• [EXERCISE OBJECTIVE]:
Restate the listing in full, keeping every word as it is.

• [RECORDS FOR THE EXERCISE]:

= = = = = = =

A fitted model's guesses for known or invented materials (not calculations):

Q: What does ML-DFT-HSE06 give for the point defect Si$_{Ga}$ in tetragonal Ag$_{2}$GaAlS$_{4}$ (space group I$\bar{4}$) (remark: further charges may be stable)?
A: The E$_{CBM}$ - E(+/0) is 0.07 eV.

Task: estimate the ML-r2SCAN with HSE06 band edges result for the point defect Br$_{O}$ in monoclinic indium(III) nitrate (In(NO$_{3}$)$_{3}$) (space group Cc) (remark: further charges may be stable).
Answer: E$_{CBM}$ - E(+/0) 3.05 eV

Task: estimate the ML-DD-RSH-CAM result for the point defect F$_{Se}$ in monoclinic GeSeS (space group P2$_{1}$/c) (remark: further charges may be stable).
Answer: E$_{CBM}$ - E(+/0) 1.60 eV

Task: estimate the ML-r2SCAN+rVV10 with HSE06 band edges result for Co on Cd's site in Ag2CdSiTe4 (space group I-42m) (remark: further charges may be stable).
Answer: E$_{CBM}$ - E(+/0) 1.29 eV

Task: estimate the ML-r2SCAN with HSE06 band edges result for the point defect As$_{i}$ in tetragonal magnesium silicon arsenide (MgSiAs$_{2}$) (space group I$\bar{4}$2d) (remark: further charges may be stable).
Answer: E$_{CBM}$ - E(+/0) 1.03 eV

Q: What does ML-DD-RSH-CAM give for the point defect Ga$_{Lu}$ in triclinic LuGa$_{3}$O$_{6}$ (space group P$\bar{1}$) (remark: further charges may be stable)?
A: The E$_{CBM}$ - E(+/0) is 4.23 eV.

Task: estimate the ML-DFT-HSE06 result for the point defect In$_{Cd}$ in orthorhombic Cd$_{4}$TeSe$_{3}$ (space group Pmm2) (remark: further charges may be stable).
Answer: E$_{CBM}$ - E(+/0) 0.00 eV

Task: estimate the ML-r2SCAN with HSE06 band edges result for Mg on Cu's site in CuGaTeS (space group Cc) (remark: further charges may be stable).
Answer: E$_{CBM}$ - E(+/0) 0.00 eV

Q: What does ML-r2SCAN with HSE06 band edges give for Al on C's site in Cu2C (space group Fm-3m) (remark: further charges may be stable)?
A: The E$_{CBM}$ - E(+/0) is 0.70 eV.

Q: What does ML-DFT-HSE06 give for the point defect La$_{Cs}$ in trigonal CsPtIO$_{6}$ (space group P312) (remark: further charges may be stable)?
A: The E$_{CBM}$ - E(+/0) is 1.56 eV.

Task: estimate the ML-DD-RSH-CAM result for the point defect N$_{i}$ in cubic trizirconium tetranitride (Zr$_{3}$N$_{4}$) (space group I$\bar{4}$3d) (remark: further charges may be stable).
Answer: E$_{CBM}$ - E(+/0) 1.08 eV

Q: What does ML-r2SCAN+rVV10 with HSE06 band edges give for In on Cd's site in Cd3Se2S (space group Cc) (remark: further charges may be stable)?
A: The E$_{CBM}$ - E(+/0) is 0.00 eV.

Machine-learning estimates for known or invented materials.

According to ML-r²SCAN, Si5Rh2Zn5 (space group C2/m) has a spectral width of the indefinite-permittivity range of 0.000 eV.
According to ML-r²SCAN, RbTeO3Br (space group P-1) (absolute temperature 300 K) has a median heat-carrier speed of 1.44 km s⁻¹.
At the ML-r²SCAN level, Pt3Al5 (space group C2/c) shows a spectral width of the indefinite-permittivity range of 0.000 eV.
At the ML-r²SCAN level, ordered Al0.5Ga0.5Sn (space group Cmcm) shows an energy of formation including the spin-orbit interaction of 0.16 eV per atom.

# Properties predicted by machine learning for materials that may not exist

When P on Se's site in Sc2TeSe2 in Immm (in the growth that favours it most) is calculated with ML-r²SCAN+rVV10 with HSE06 band edges (remark: further charges may be stable), the defect formation energy with EF halfway between the VBM and CBM is 0.75 eV.

We ran ML-r2SCAN on HfMo on amorphous Al2O3 (remark: a learned potential made the glass; this method failed a lab check) and found that its metal gate effective work function is 3.72 eV.

We ran ML-r²SCAN+rVV10 on amorphous Ta80Sn20 oxide (remark: a learned potential made the glass) and found that its elastic modulus is 97 GPa.

When the fluorite-type PrH2 (111)/tetragonal Ba2ZnN2 (001) contact is calculated with ML-r²SCAN+rVV10 with HSE06 band edges (remark: this method failed a lab check; 4f levels left out), the barrier height ΦBn is 0.38 eV.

Estimates, from a fitted model

For each compound: ML-estimated formation energy [eV/atom]; ML-estimated melting point [K]; ML-estimated volume per atom V₀ [Å³ per atom]
Cu₁₂N₇: 0.35 1100 11.93
La₀.₈Yb₁.₂Zr₂O₇: -3.8 2500 13.26
CI₃: 0.33 360 36.1
AgPd₅: -0.03 1600 15.15
GdAl₁₂: -0.18 1200 18.04
TiH₂O₃ (C2/c, #15): -2.1 850 9.05
ZrN₀.₇₉₄₈O₀.₁₄₀₃: -2.0 3100 12.32
LuSe₄P: -0.9 1200 25.9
a-(GeO2)0.77(SiO2)0.23 / ML-r2SCAN+rVV10 (remark: a learned potential made the glass) / Young's modulus 47.7 GPa
HfIr3 on Ga2AsP(001) / ML-r2SCAN with HSE06 band edges (remark: this method failed a lab check) / electron barrier 0.91 eV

Estimates, from a fitted model

Sample: NaYAs₂S₆. Known ML-estimated band gap: 2.44 electron-volts.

Estimates, from a fitted model

# ML-estimated direct energy gap [electronvolts]; ML-estimated Young's modulus E [GPa]; ML-estimated incompressibility [GPa]; ML-estimated dielectric constant
AgCu₂TaTe₄, 1.77 41.6 29.9 8.9
Eu₃Si₂Tl₂Se₈, 1.84 38.4 30.4 13.5
GaGeTe₃, 1.15 41.0 35.1 17.6
LaNdS₃, 1.91 87 76 20.6
HgF₄Si₃Br₂N, 4.91 17.0 12.5 8.0
Ba₂K₅S₁₂Sb₃, 2.95 26.3 19.2 10.3
Mn₄OS₃, 2.51 65 64 12.4
Si₃P₃Rh, 1.79 209 128 18.4
Cu₀.₆₇Ag₀.₃₃In₅S₈, 1.69 61 66 12.7
SrMg₂As₂, 2.29 89 48.6 12.9
Pb₀.₅Sr₀.₅Eu₀.₉₉₅Mn₀.₀₀₅O₃, 2.17 142 132 19.5
Fe2BaS4, 1.42 41.9 32.6 15.3
(CH₃OH₃)₃Sb₂I₉, 2.53 12.8 10.1 6.3
Y₁.₉₆Sc₀.₀₄Zn₂GeO₇, 5.15 150 145 12.5
NiO₄Tb₂, 3.38 189 154 21.1
C₃N, 2.95 84 40.2 4.23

According to ML-r2SCAN, a neutral Sc monovacancy (V(Sc)) in scandium aluminum nitride (Sc₂AlN) (C2/c, No. 15) (Sc-rich growth conditions) has an energy of formation of 3.28 eV.
According to ML-r2SCAN, calcium cadmium scandium sulfide (Ca₂CdScS₄) (P2/m, No. 10) has an unscreened plasma frequency of 2.80 eV.
At the ML-r2SCAN level, Ba4Sb2O9 (P-1) shows a shear elastic modulus of 33.4 GPa.
According to ML-r2SCAN+rVV10, a Pt(111) coating on rock salt-type ZrN(001) (remark: this method failed a lab check) has a W_sep of 3.94 J m-2.
According to ML-r2SCAN with HSE06 band edges, interstitial Sr (Srᵢ) in strontium hafnium fluoride (SrHfF₆) (Cmme, No. 67) (at the chemical potential limit most favorable to the defect) (remark: further charges may be stable) has a defect formation energy E^f for a mid-gap Fermi level of -0.60 eV.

= = = = = = =

• [RESULT]:
A fitted model's guesses for known or invented materials (not calculations):

Q: What does ML-DFT-HSE06 give for the point defect Si$_{Ga}$ in tetragonal Ag$_{2}$GaAlS$_{4}$ (space group I$\bar{4}$) (remark: further charges may be stable)?
A: The E$_{CBM}$ - E(+/0) is 0.07 eV.

Task: estimate the ML-r2SCAN with HSE06 band edges result for the point defect Br$_{O}$ in monoclinic indium(III) nitrate (In(NO$_{3}$)$_{3}$) (space group Cc) (remark: further charges may be stable).
Answer: E$_{CBM}$ - E(+/0) 3.05 eV

Task: estimate the ML-DD-RSH-CAM result for the point defect F$_{Se}$ in monoclinic GeSeS (space group P2$_{1}$/c) (remark: further charges may be stable).
Answer: E$_{CBM}$ - E(+/0) 1.60 eV

Task: estimate the ML-r2SCAN+rVV10 with HSE06 band edges result for Co on Cd's site in Ag2CdSiTe4 (space group I-42m) (remark: further charges may be stable).
Answer: E$_{CBM}$ - E(+/0) 1.29 eV

Task: estimate the ML-r2SCAN with HSE06 band edges result for the point defect As$_{i}$ in tetragonal magnesium silicon arsenide (MgSiAs$_{2}$) (space group I$\bar{4}$2d) (remark: further charges may be stable).
Answer: E$_{CBM}$ - E(+/0) 1.03 eV

Q: What does ML-DD-RSH-CAM give for the point defect Ga$_{Lu}$ in triclinic LuGa$_{3}$O$_{6}$ (space group P$\bar{1}$) (remark: further charges may be stable)?
A: The E$_{CBM}$ - E(+/0) is 4.23 eV.

Task: estimate the ML-DFT-HSE06 result for the point defect In$_{Cd}$ in orthorhombic Cd$_{4}$TeSe$_{3}$ (space group Pmm2) (remark: further charges may be stable).
Answer: E$_{CBM}$ - E(+/0) 0.00 eV

Task: estimate the ML-r2SCAN with HSE06 band edges result for Mg on Cu's site in CuGaTeS (space group Cc) (remark: further charges may be stable).
Answer: E$_{CBM}$ - E(+/0) 0.00 eV

Q: What does ML-r2SCAN with HSE06 band edges give for Al on C's site in Cu2C (space group Fm-3m) (remark: further charges may be stable)?
A: The E$_{CBM}$ - E(+/0) is 0.70 eV.

Q: What does ML-DFT-HSE06 give for the point defect La$_{Cs}$ in trigonal CsPtIO$_{6}$ (space group P312) (remark: further charges may be stable)?
A: The E$_{CBM}$ - E(+/0) is 1.56 eV.

Task: estimate the ML-DD-RSH-CAM result for the point defect N$_{i}$ in cubic trizirconium tetranitride (Zr$_{3}$N$_{4}$) (space group I$\bar{4}$3d) (remark: further charges may be stable).
Answer: E$_{CBM}$ - E(+/0) 1.08 eV

Q: What does ML-r2SCAN+rVV10 with HSE06 band edges give for In on Cd's site in Cd3Se2S (space group Cc) (remark: further charges may be stable)?
A: The E$_{CBM}$ - E(+/0) is 0.00 eV.

Machine-learning estimates for known or invented materials.

According to ML-r²SCAN, Si5Rh2Zn5 (space group C2/m) has a spectral width of the indefinite-permittivity range of 0.000 eV.
According to ML-r²SCAN, RbTeO3Br (space group P-1) (absolute temperature 300 K) has a median heat-carrier speed of 1.44 km s⁻¹.
At the ML-r²SCAN level, Pt3Al5 (space group C2/c) shows a spectral width of the indefinite-permittivity range of 0.000 eV.
At the ML-r²SCAN level, ordered Al0.5Ga0.5Sn (space group Cmcm) shows an energy of formation including the spin-orbit interaction of 0.16 eV per atom.

# Properties predicted by machine learning for materials that may not exist

When P on Se's site in Sc2TeSe2 in Immm (in the growth that favours it most) is calculated with ML-r²SCAN+rVV10 with HSE06 band edges (remark: further charges may be stable), the defect formation energy with EF halfway between the VBM and CBM is 0.75 eV.

We ran ML-r2SCAN on HfMo on amorphous Al2O3 (remark: a learned potential made the glass; this method failed a lab check) and found that its metal gate effective work function is 3.72 eV.

We ran ML-r²SCAN+rVV10 on amorphous Ta80Sn20 oxide (remark: a learned potential made the glass) and found that its elastic modulus is 97 GPa.

When the fluorite-type PrH2 (111)/tetragonal Ba2ZnN2 (001) contact is calculated with ML-r²SCAN+rVV10 with HSE06 band edges (remark: this method failed a lab check; 4f levels left out), the barrier height ΦBn is 0.38 eV.

Estimates, from a fitted model

For each compound: ML-estimated formation energy [eV/atom]; ML-estimated melting point [K]; ML-estimated volume per atom V₀ [Å³ per atom]
Cu₁₂N₇: 0.35 1100 11.93
La₀.₈Yb₁.₂Zr₂O₇: -3.8 2500 13.26
CI₃: 0.33 360 36.1
AgPd₅: -0.03 1600 15.15
GdAl₁₂: -0.18 1200 18.04
TiH₂O₃ (C2/c, #15): -2.1 850 9.05
ZrN₀.₇₉₄₈O₀.₁₄₀₃: -2.0 3100 12.32
LuSe₄P: -0.9 1200 25.9
a-(GeO2)0.77(SiO2)0.23 / ML-r2SCAN+rVV10 (remark: a learned potential made the glass) / Young's modulus 47.7 GPa
HfIr3 on Ga2AsP(001) / ML-r2SCAN with HSE06 band edges (remark: this method failed a lab check) / electron barrier 0.91 eV

Estimates, from a fitted model

Sample: NaYAs₂S₆. Known ML-estimated band gap: 2.44 electron-volts.

Estimates, from a fitted model

# ML-estimated direct energy gap [electronvolts]; ML-estimated Young's modulus E [GPa]; ML-estimated incompressibility [GPa]; ML-estimated dielectric constant
AgCu₂TaTe₄, 1.77 41.6 29.9 8.9
Eu₃Si₂Tl₂Se₈, 1.84 38.4 30.4 13.5
GaGeTe₃, 1.15 41.0 35.1 17.6
LaNdS₃, 1.91 87 76 20.6
HgF₄Si₃Br₂N, 4.91 17.0 12.5 8.0
Ba₂K₅S₁₂Sb₃, 2.95 26.3 19.2 10.3
Mn₄OS₃, 2.51 65 64 12.4
Si₃P₃Rh, 1.79 209 128 18.4
Cu₀.₆₇Ag₀.₃₃In₅S₈, 1.69 61 66 12.7
SrMg₂As₂, 2.29 89 48.6 12.9
Pb₀.₅Sr₀.₅Eu₀.₉₉₅Mn₀.₀₀₅O₃, 2.17 142 132 19.5
Fe2BaS4, 1.42 41.9 32.6 15.3
(CH₃OH₃)₃Sb₂I₉, 2.53 12.8 10.1 6.3
Y₁.₉₆Sc₀.₀₄Zn₂GeO₇, 5.15 150 145 12.5
NiO₄Tb₂, 3.38 189 154 21.1
C₃N, 2.95 84 40.2 4.23

According to ML-r2SCAN, a neutral Sc monovacancy (V(Sc)) in scandium aluminum nitride (Sc₂AlN) (C2/c, No. 15) (Sc-rich growth conditions) has an energy of formation of 3.28 eV.
According to ML-r2SCAN, calcium cadmium scandium sulfide (Ca₂CdScS₄) (P2/m, No. 10) has an unscreened plasma frequency of 2.80 eV.
At the ML-r2SCAN level, Ba4Sb2O9 (P-1) shows a shear elastic modulus of 33.4 GPa.
According to ML-r2SCAN+rVV10, a Pt(111) coating on rock salt-type ZrN(001) (remark: this method failed a lab check) has a W_sep of 3.94 J m-2.
According to ML-r2SCAN with HSE06 band edges, interstitial Sr (Srᵢ) in strontium hafnium fluoride (SrHfF₆) (Cmme, No. 67) (at the chemical potential limit most favorable to the defect) (remark: further charges may be stable) has a defect formation energy E^f for a mid-gap Fermi level of -0.60 eV.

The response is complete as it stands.